Task description
Give again the entries below exactly, beginning at the first line and ending at the line with "PBEsol predicts that".

Collected data

Computed values

r2SCAN predicts that RhIr3O8 (P2/m) has a density of states N(E) averaged over approximately E_F ± 0.4 eV of 0.493 states/eV per atom.
LAK gives Mo6C5 (C2/m) a density of states N(E) averaged over approximately E_F ± 0.4 eV of 0.583 states/eV per atom.
LDA gives HfTi3Si4 (P21/m) a density of states N(E) averaged over approximately E_F ± 0.4 eV of 0.397 states/eV per atom.
rev-vdW-DF2 predicts that WRe3STe7 (Pm) has a density of states N(E) averaged over approximately E_F ± 0.4 eV of 0.435 states/eV per atom.
PBEsol predicts that ScBa2Cu3O7 (Pmmm) (remark: doubtful) has a density of states N(E) averaged over approximately E_F ± 0.4 eV of 0.294 states/eV per atom.
PBE+D3(BJ) gives WHfS4 (P-3m1) a density of states N(E) averaged over approximately E_F ± 0.4 eV of 0.128 states/eV per atom.
PBE+D3(BJ) gives ordered HfSe1.25Te0.75 (Cm) (Cm configuration, 54% heteroatomic pairs) a density of states N(E) averaged over approximately E_F ± 0.4 eV of 0.190 states/eV per atom and a total energy with respect to the Cm configuration with 33% unlike-atom pairs of 1.104 meV/atom.
LDA predicts that TiV2NbO8 (Immm) has a density of states N(E) averaged over approximately E_F ± 0.4 eV of 0.502 states/eV per atom, a DOS spin polarization near E_F of 75.65 % and a highest spin moment of any atom of 1.208 μB.
PBE predicts that ZrSi5C3Ge3 (Pm) has a density of states N(E) averaged over approximately E_F ± 0.4 eV of 0.305 states/eV per atom.
PBE gives HfZrNb2O8 (Pm) (remark: doubtful) a density of states N(E) averaged over approximately E_F ± 0.4 eV of 0.447 states/eV per atom.
PBE gives AgPd6AuSn4 (C2/m) (+2% (001) biaxial strain, out-of-plane dimension fixed) a density of states N(E) averaged over approximately E_F ± 0.4 eV of 0.354 states/eV per atom.
optB88-vdW predicts that CoAuAs2S2 (P21) (+1.5% biaxial strain in the (010) plane) has a density of states N(E) averaged over approximately E_F ± 0.4 eV of 0.534 states/eV per atom.
r2SCAN predicts that Co3Pt2Si10 (C2/m) has a density of states N(E) averaged over approximately E_F ± 0.4 eV of 0.212 states/eV per atom.
PBE+U gives ZnCuRh4O8 (F-43m) (-3.6% equibiaxial strain in (111)) a density of states N(E) averaged over approximately E_F ± 0.4 eV of 0.384 states/eV per atom, an E_strain of 21.78 meV/atom and a mean biaxial stress (tension positive) of -7.824 GPa.
LDA predicts that ZrTa2IrCo8 (Cm) has a density of states N(E) averaged over approximately E_F ± 0.4 eV of 1.200 states/eV per atom.
r2SCAN+rVV10 predicts that cubic CuTi2S4 (remark: doubtful) has a density of states N(E) averaged over approximately E_F ± 0.4 eV of 0.457 states/eV per atom.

compound, symmetry, case, method, remark, net spin moment [μB per atom]
orthorhombic SnNi5, No. 65, -, DFT (LDA), -, 0.11
tetragonal Fe2Sr2OS2H2, No. 139, -, TM, -, 0.84
rhombohedral MoNaCl6, No. 148, uniaxial strain ε = +2% along [0001], SCAN, -, 0.12
trigonal VNbHfN3, No. 149, -, PBEsol+SOC, -, 0.15
Ba2CrVSO5, I4mm, -, WC, not the ground state, 0.30
cubic ZnRuBa2O6, No. 225, uniaxial strain ε = -2% along [111], PBEsol+SOC, not the ground state, 0.20
trigonal ZnVCaF6, No. 149, -, DFT-r2SCAN, -, 0.33
tetragonal CoCu2Ba2O2Se2, No. 139, -, DFT-r2SCAN, "doubtful: the run may have ended in a false, metastable or unconverged electronic or spin state", 0.30
tetragonal CuSO4, No. 82, in the AgSO4 lattice, DFT-PBEsol, -, 0.17
cubic ScGd3O, No. 221, (001) in-plane biaxial strain of +2.4%, HISS, not the ground state, 4.97
cubic InCoIrTi, No. 216, -, DFT-PBEsol, -, 0.25
MnRh, Pm-3m, +1.6% biaxial strain in the (110) plane, DFT-PBEsol, -, 2.03
orthorhombic Pt2Nb3V3, No. 25, in the Ta3Nb3Pt2 lattice, r2SCAN+D3(BJ)-ATM, -, 0.50
ScSbNi2O6, R3, -, PBEsol+U, not the ground state, 0.40
orthorhombic Pr2LiS3H, No. 71, -, v2-sregTM, -, 0.57
trigonal Ni2AlCu3, No. 156, -, HISS, doubtful, 0.24
tetragonal TiHf2Sb, No. 123, -, rVV10, -, 0.00
monoclinic V3Ba2O9, No. 4, uniaxial strain ε = +2.25% along [001], MS-PBEl, -, 0.07
tetragonal Co5NbTi4, No. 123, pressurized to 1.5 GPa, DFT-PBEsol, -, 0.18
trigonal Ga2Ni3Mn, No. 164, (0001) in-plane biaxial strain of +0.75%, PBEsol+SOC, -, 0.66
orthorhombic Cu2ZnMg2O5, No. 44, -, DFT-HSE06, -, 0.20
YNiSb, P63/mmc, on the lattice of YNiAs, DFT (LDA), -, 0.00
cubic CoIrMnGe, No. 216, pressurized to 6 GPa, r2SCAN-L, -, 1.25
orthorhombic Pb2SnZn3Co6, No. 71, -, vdW-DF, -, 0.16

Response below
Computed values

r2SCAN predicts that RhIr3O8 (P2/m) has a density of states N(E) averaged over approximately E_F ± 0.4 eV of 0.493 states/eV per atom.
LAK gives Mo6C5 (C2/m) a density of states N(E) averaged over approximately E_F ± 0.4 eV of 0.583 states/eV per atom.
LDA gives HfTi3Si4 (P21/m) a density of states N(E) averaged over approximately E_F ± 0.4 eV of 0.397 states/eV per atom.
rev-vdW-DF2 predicts that WRe3STe7 (Pm) has a density of states N(E) averaged over approximately E_F ± 0.4 eV of 0.435 states/eV per atom.
PBEsol predicts that ScBa2Cu3O7 (Pmmm) (remark: doubtful) has a density of states N(E) averaged over approximately E_F ± 0.4 eV of 0.294 states/eV per atom.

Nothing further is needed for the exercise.